**THE PROBLEM**
Please set down each line of the material exactly.

**TASK DATA**
.....

## rhombohedral cesium yttrium zirconium selenide (Cs3Y3ZrSe8) (R-3m, #166)
HSE06 results
calculated minimum direct energy gap: 2.17 eV
calculated band gap with SOC: 2.01 eV
calculated spin-orbit-corrected direct band-gap energy: 2.01 eV

## tetragonal lithium magnesium hafnium oxide (Li2MgHfO4) (I-4m2, #119)
HSE06 results
calculated minimum direct energy gap: 5.46 eV
calculated band gap with SOC: 5.25 eV
calculated spin-orbit-corrected direct band-gap energy: 5.43 eV

## monoclinic strontium gallium iridium oxide (Sr2GaIrO6) (P21/c, #14)
HSE06 results
calculated minimum direct energy gap: 1.49 eV

## triclinic potassium barium chromium chloride (KBa2CrCl8) (P-1, #2)
HSE06 results
calculated minimum direct energy gap: 3.59 eV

.....

**RESULT**
## rhombohedral cesium yttrium zirconium selenide (Cs3Y3ZrSe8) (R-3m, #166)
HSE06 results
calculated minimum direct energy gap: 2.17 eV
calculated band gap with SOC: 2.01 eV
calculated spin-orbit-corrected direct band-gap energy: 2.01 eV

## tetragonal lithium magnesium hafnium oxide (Li2MgHfO4) (I-4m2, #119)
HSE06 results
calculated minimum direct energy gap: 5.46 eV
calculated band gap with SOC: 5.25 eV
calculated spin-orbit-corrected direct band-gap energy: 5.43 eV

## monoclinic strontium gallium iridium oxide (Sr2GaIrO6) (P21/c, #14)
HSE06 results
calculated minimum direct energy gap: 1.49 eV

## triclinic potassium barium chromium chloride (KBa2CrCl8) (P-1, #2)
HSE06 results
calculated minimum direct energy gap: 3.59 eV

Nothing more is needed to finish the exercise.